◆ **TASK TO CARRY OUT**: In the data below, locate each line with the word "pristine" and list it.

◆ **AVAILABLE DATA**:

◆ ◆ ◆ ◆

Simulation summary

compound, symmetry, case, method, remark, result
amorphous-state GaF3, -, "reaction GaCl2* + F* → Ga vacancy + GaFCl2(g) at a top Ga atom (originally bonded to 5 F), surface unit cell of 1.39 nm²", r2SCAN+rVV10, not checked against measurements; a state may be metastable; one site of one small amorphous model, energy required for desorption of the etch product 2.78 eV
hafnium zirconate (HfZrO4), "Pc, monoclinic", "defect pair of the oxygen self-interstitial and an interstitial hydrogen atom, polar orthorhombic phase, Hf and Zr in alternate (001) planes, charge -3, C1 symmetry, local vibrational mode: the 3rd highest of 4", r2SCAN, -, "harmonic frequency 1004 cm-1; ω_harm (96-site cell, 1 k-point) 1007 cm-1; harmonic wavenumber after ¹⁶O → ¹⁸O isotopic substitution of the defect's oxygen 1003 cm-1"
third transition state in the aqueous cleavage of the Ge-Si bond of Ge(OH)2F-SiH3 (a cluster model of SiGe) by water, -, "3 further explicit waters, in pure water, associative path; at this point: 2 H transfers", B3LYP-D4/C-PCM, -, Ge–Si(leaving group) distance 4.087 Å; unsigned wavenumber of the imaginary mode 100 cm-1
NaCl-type MgO with 1 Be substituted for Mg per 16 formula units, -, "(001) film clamped to the lattice of NbN, space group Cm, pseudocubic axes a ≤ b, single domain at 0 K and fixed strain", r2SCAN+rVV10 with PBEsol's Born charges and ε∞, "not checked against measurements; r2SCAN+rVV10 misses the rise in permittivity seen in real (Be,Mg)O films", relative permittivity normal to the film between −1 and +1 MV/cm 7.26; induced OOP polarization at 1 MV/cm (dielectrically stiffer sense) 0.55 μC/cm²; out-of-plane energy storage density at 1 MV/cm (stiffer polarity) 0.28 J/cm³
polar o-Hf0.5Zr0.5O2 with 12.5% of the cations replaced by Gd and 3.12% of the O sites left vacant as compensation, -, "(001) film with ε_xx = ε_yy = -2% in the film plane, one quasirandom Hf14Zr14Gd4O62 supercell, monodomain, index 1 for the long axis, index 3 for the polarization direction relative to fluorite", r2SCAN+rVV10, not checked against measurements, C11 390 GPa; C22 386 GPa; C33 412 GPa; C23 152 GPa; C13 141 GPa; C12 190 GPa
N on O's site in amorphous Ga2O3, -, "at an O site originally bonded to Ga at 1.86 Å, Ga at 1.86 Å, Ga at 1.91 Å, Fermi level at the conduction band minimum, against ½N2 and ½O2", HISS, "a learned potential made the glass; not checked against measurements, and a related check on crystals missed; one site in one model; includes a lasting rearrangement of the glass", "E_form, charge state +1 6.24 eV"
"one H2S on free-standing 1L h-BN with a ring hexavacancy (6 edge atoms, one H each)", -, -, r2SCAN+rVV10, r2SCAN+rVV10 missed its lab check on the few such cases measured, "permeation transition-state energy relative to the gas phase 2.06 eV; physisorption energy (negative if bound) -0.219 eV; diffusion barrier through the sheet, starting from the physisorption site 2.28 eV"
monoclinic (P21/c) HfO2 with Ca on 6.25% of the cation sites and Mo on 6.25% of the cation sites, -, "stress-free, one quasi-random Hf28Ca2Mo2O64 cell", HSE06, -, "mean static relative permittivity at constant strain 19.4; smallest principal component of the clamped static dielectric tensor 15.5; intermediate principal low-frequency dielectric constant at constant strain, ionic plus electronic 20.3; largest principal low-frequency dielectric constant, clamped (fixed strain) 22.3"
"clean strained Si(001)-(2×1), ε_∥ = +3.0%", -, "reaction 2 Bi (top layer) → Bi2(g) + a dimer vacancy (desorption of a group V dimer) at the two atoms of one dimer (bare Bi and bare Bi), surface cell area 2.51 nm²", r2SCAN+rVV10, its electronic state is in doubt, "zero-point correction to ΔE_rxn, to the separated products -0.07 eV"
Cl/Si(001)-(2×1), -, "reaction SiH3(g) + Cl* → SiH3Cl(g) (abstraction by a radical) at a surface Si atom, surface cell area 2.36 nm²", r2SCAN+rVV10, this method missed its lab check on barriers; a barrierless path may exist, "activation energy from the adsorbed state 0.12 eV; apparent activation energy (TS relative to the separated reactants) -0.01 eV; reverse activation barrier measured from the adsorbed final state 0.72 eV; overall activation energy, largest rise from any state to a later one, with desorption included 0.25 eV"
amorphous indium gallium zinc oxide with an atomic ratio of In:Ga:Zn = 1:3:6, -, "Zn atom (bonded to 4 O at 1.89 to 2.07 Å), pristine, quenched model 2", r2SCAN, such values missed their lab check; a learned potential made the glass, ⁶⁷Zn NMR quadrupolar coupling parameter C_Q 25.2 MHz; η (EFG) 0.37
gas-phase dissociative electron attachment e⁻ + SMe → CH3 + S⁻, -, parent molecule: methanethiyl radical, PBE0-D3(BJ)//ωB97X-D3(BJ), not checked against measurements, thermochemical threshold at 0 K 1.10 eV
amorphous indium gallium zinc oxide with an atomic ratio of In:Ga:Zn = 4:2:3, -, "O atom (bonded to 3 In and 1 Zn at 1.96 to 2.21 Å), pristine, quenched model 1", LAK on r2SCAN geometries, such values missed their lab check; a learned potential made the glass, oxygen-17 quadrupolar coupling C_Q 2.28 MHz
"one Mo atom on free-standing monolayer 1T-HfSe2 with two Se vacancies, one in each face and as close as they can be", -, -, rev-vdW-DF2 on r2SCAN+rVV10 geometries, the same calculation in r2SCAN+rVV10 missed its lab check; includes a lasting relaxation of the sheet; the empty opening is metastable, "depth of the deepest binding site below the free-atom energy (positive if bound) 4.44 eV; ΔE at the most stable site, relative to an adatom on the defect-free sheet -0.55 eV"
first activated complex formed as H3PO4 splits the silicon–oxygen bond of SiF3-OSi(OSiH3)3 (a cluster mimicking SiO2) in aqueous solution, -, "3 further explicit waters, etchant at 1 mol/L, associative path; at this point: Si-O forms", B3LYP-D4/C-PCM, -, Si–O(leaving group) distance 1.603 Å; unsigned wavenumber of the imaginary mode 147 cm-1; length of the partially formed Si-O bond 2.278 Å; angle between the incoming and leaving groups at the reaction center 83 degrees
the reaction CCCHO* → HCO* + C2* on Mo(110), -, -, harmonic transition-state theory on rev-vdW-DF2, this method missed its lab check on barriers, log10 of the forward rate constant in s⁻¹ at 200 °C 5.1; log10 of the forward rate constant in s⁻¹ at 300 °C 6.6; log10 of the forward rate constant in s⁻¹ at 400 °C 7.7; base-10 logarithm of the per-site reverse rate constant in s⁻¹ at 300 °C and unit coverages 1.7
excess hydrogen atom in a-Ta50N32O18, -, "average over simulation cells, without tunneling correction", RPBE + harmonic transition-state theory on rescaled r2SCAN geometries and vibrations, not checked against measurements; for H in metallic glasses such barriers are mostly above the measured ones; a learned potential made the glass; may be off by several orders of magnitude, decimal logarithm of diffusivity D in m²·s⁻¹ at T = 25 °C -25.3; decimal logarithm of diffusivity D in m²·s⁻¹ at T = 100 °C -21.5; decimal logarithm of diffusivity D in m²·s⁻¹ at T = 400 °C -14.7
"zinc-blende SiC (3C, F-43m) with 6.25% Sb substitution on the C sublattice (3.0×10²¹ dopants/cm³)", -, "periodic dopants in the neutral charge state, lattice vectors of the r2SCAN-relaxed undoped host, spin-orbit effects omitted", r2SCAN, the same calculation in HSE06 missed its lab check, "calculated bandgap shift of the undoped host with the same number of added electrons and a uniform compensating background -0.027 eV; electron effective mass from the plasma frequency (undoped host in jellium, same n) 0.411 m_0; bare plasma energy of the jellium-doped host at the same electron density 3.18 eV"
the gas-phase dissociation Y(NH2)3 → Y(NH2)2 + NH2, -, -, CCSD(T)//ωB97X-D3(BJ), not checked against measurements, energy required to break the bond at T = 0 K 4.18 eV
"BF3 on the bare Y2O3(111) surface, bixbyite structure", -, "intact molecule, surface coverage 0.52 nm^-2", rev-vdW-DF2//r2SCAN+rVV10, not checked against measurements, E_ads (negative for stable adsorption) -2.62 eV
"Si0.5Ge0.5(100)-(2×1), with one H on each dimer atom", -, "etch step (*Ge)2(*SiH)GeH + H2O(g) → (*Ge)2(*SiH)Ge(OH) + H2(g) (H2O replacing H), 1.22 nm² cell", rev-vdW-DF2//r2SCAN+rVV10, not checked against measurements; one random arrangement of the alloy, "adsorption energy of the unreacted molecule (negative = exothermic) -0.22 eV; energy change of reaction, separated reactants to products after desorption -0.03 eV; reaction energy to the adsorbed products, referenced to the separated reactants, excluding desorption -0.10 eV; desorption energy of the volatile product 0.07 eV"
"amorphous Si3N4, surface groups: 4.3 NH2/nm² + 4.3 NH/nm²", -, "RuO4 adsorbed on a full inhibitor layer of acetic acid (bound by AcOH + NH2* → C2H3O2* + NH3; 4.3 per nm²), less one molecule per cell,, 1.16 nm² surface unit cell", r2SCAN+rVV10, not checked against measurements; one patch of a glass that a learned potential made; the slab has a lower form, "adsorption energy for molecular (undissociated) adsorption, negative if favourable -0.68 eV"
tantalum disilicide (TaSi2), "P6222, hexagonal", "free-standing wire, 0.48 nm across and running along [2-1-10],, Ta2Si4 per period, 6 atoms in total", r2SCAN, partly reconstructed from the ideal cut, average relaxation-induced bond strain with respect to the ideal as-cut geometry -2.4 %; maximum internuclear distance across the wire 3.2 Å
CH3C(CH2)(O)C(CH)CH2 adsorbed on Ru(10-11), -, -, rev-vdW-DF2, -, nearest-neighbour C_ads–Ru_surf distance 2.03 Å; nearest-neighbour O_ads–Ru_surf distance 2.04 Å; longest carbon-carbon bond length in the adsorbate 1.54 Å; adsorbate C–O bond length 1.46 Å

◆ ◆ ◆ ◆

◆ **RESPONSE**:
amorphous indium gallium zinc oxide with an atomic ratio of In:Ga:Zn = 1:3:6, -, "Zn atom (bonded to 4 O at 1.89 to 2.07 Å), pristine, quenched model 2", r2SCAN, such values missed their lab check; a learned potential made the glass, ⁶⁷Zn NMR quadrupolar coupling parameter C_Q 25.2 MHz; η (EFG) 0.37
amorphous indium gallium zinc oxide with an atomic ratio of In:Ga:Zn = 4:2:3, -, "O atom (bonded to 3 In and 1 Zn at 1.96 to 2.21 Å), pristine, quenched model 1", LAK on r2SCAN geometries, such values missed their lab check; a learned potential made the glass, oxygen-17 quadrupolar coupling C_Q 2.28 MHz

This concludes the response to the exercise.